Problem to work on:
Retype each entry below precisely as it reads.

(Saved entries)
========================

HSE12s+SOC run on Pb2SeSn2Te3 in R3m, No. 160 (remark: doubtful: the gap is so narrow that the bands may be crossed or inverted) finished: calculated minimum direct band gap = 0.103 eV
TPSSh run on LuAlNb2O8 (lutetium aluminum niobium oxide) in Cm, No. 8 finished: calculated minimum direct band gap = 4.594 eV
r2SCAN run on HfZr3C2N2 in Cmmm finished: cell parameter a = 6.551 Å, b = 9.260 Å, c = 3.275 Å, crystal density = 8.428 g cm⁻³, avg. NN distance r_NN = 2.307 Å
rVV10 run on γ-indium monoselenide, uniaxial [1-100] strain of -2% finished: strain energy = 1.902 meV/atom, uniaxial tensile stress (negative in compression) = -0.988 GPa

When Ca5Hg3 in I4/mcm is calculated with DFT (r2SCAN), the calculated band gap is 0.00 eV.
When AlBiO3 in R3m is calculated with DFT (r2SCAN), the V/N is 11.2 Å³ per atom.
We ran DFT (r2SCAN) on Ba8Ti3SiS16 in Cm and found that its calculated EP at the smallest direct gap is 0.07 eV.
We ran r²SCAN, at 300 K with vibrations on gadolinium fluoride in P63/m and found that its r2SCAN volume at 300 K including vibrational effects is 14.33 Å³ per atom.
When LuScW2N6 in R3 is calculated with hybrid DFT (HSE06), the calculated band gap is 2.43 eV.
We ran DFT (r2SCAN) on Li3GeS2Cl in P21/m and found that its net spin moment is 0.00 μB/atom.
We ran DFT (r2SCAN) on Zr4RaS8 in R3m and found that its V/N is 28.3 Å³ per atom.
We ran r²SCAN+rVV10 on BeLiRbF4 in P63 (remark: without LO-TO splitting) and found that its highest optical phonon frequency at Γ is 862 cm⁻¹.
We ran isotropic Eliashberg theory in r²SCAN on AlNb12Ge2Sb in Fm-3 and found that its r2SCAN-based critical temperature within the isotropic Migdal–Eliashberg formalism is 24.3 K.
We ran DFT (r2SCAN) on Tl2Ba3N4 in Pnna and found that its V/N is 21.4 Å³ per atom.
We ran r²SCAN, from the Fermi surface on BeWPaB in P212121 and found that its mean intraband plasma frequency is 2.02 eV.
We ran DFT (PBEsol) on Ti2ZnC in R-3m and found that its V/N is 13.2 Å³ per atom.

========================

Exercise answer:
HSE12s+SOC run on Pb2SeSn2Te3 in R3m, No. 160 (remark: doubtful: the gap is so narrow that the bands may be crossed or inverted) finished: calculated minimum direct band gap = 0.103 eV
TPSSh run on LuAlNb2O8 (lutetium aluminum niobium oxide) in Cm, No. 8 finished: calculated minimum direct band gap = 4.594 eV
r2SCAN run on HfZr3C2N2 in Cmmm finished: cell parameter a = 6.551 Å, b = 9.260 Å, c = 3.275 Å, crystal density = 8.428 g cm⁻³, avg. NN distance r_NN = 2.307 Å
rVV10 run on γ-indium monoselenide, uniaxial [1-100] strain of -2% finished: strain energy = 1.902 meV/atom, uniaxial tensile stress (negative in compression) = -0.988 GPa

When Ca5Hg3 in I4/mcm is calculated with DFT (r2SCAN), the calculated band gap is 0.00 eV.
When AlBiO3 in R3m is calculated with DFT (r2SCAN), the V/N is 11.2 Å³ per atom.
We ran DFT (r2SCAN) on Ba8Ti3SiS16 in Cm and found that its calculated EP at the smallest direct gap is 0.07 eV.
We ran r²SCAN, at 300 K with vibrations on gadolinium fluoride in P63/m and found that its r2SCAN volume at 300 K including vibrational effects is 14.33 Å³ per atom.
When LuScW2N6 in R3 is calculated with hybrid DFT (HSE06), the calculated band gap is 2.43 eV.
We ran DFT (r2SCAN) on Li3GeS2Cl in P21/m and found that its net spin moment is 0.00 μB/atom.
We ran DFT (r2SCAN) on Zr4RaS8 in R3m and found that its V/N is 28.3 Å³ per atom.
We ran r²SCAN+rVV10 on BeLiRbF4 in P63 (remark: without LO-TO splitting) and found that its highest optical phonon frequency at Γ is 862 cm⁻¹.
We ran isotropic Eliashberg theory in r²SCAN on AlNb12Ge2Sb in Fm-3 and found that its r2SCAN-based critical temperature within the isotropic Migdal–Eliashberg formalism is 24.3 K.
We ran DFT (r2SCAN) on Tl2Ba3N4 in Pnna and found that its V/N is 21.4 Å³ per atom.
We ran r²SCAN, from the Fermi surface on BeWPaB in P212121 and found that its mean intraband plasma frequency is 2.02 eV.
We ran DFT (PBEsol) on Ti2ZnC in R-3m and found that its V/N is 13.2 Å³ per atom.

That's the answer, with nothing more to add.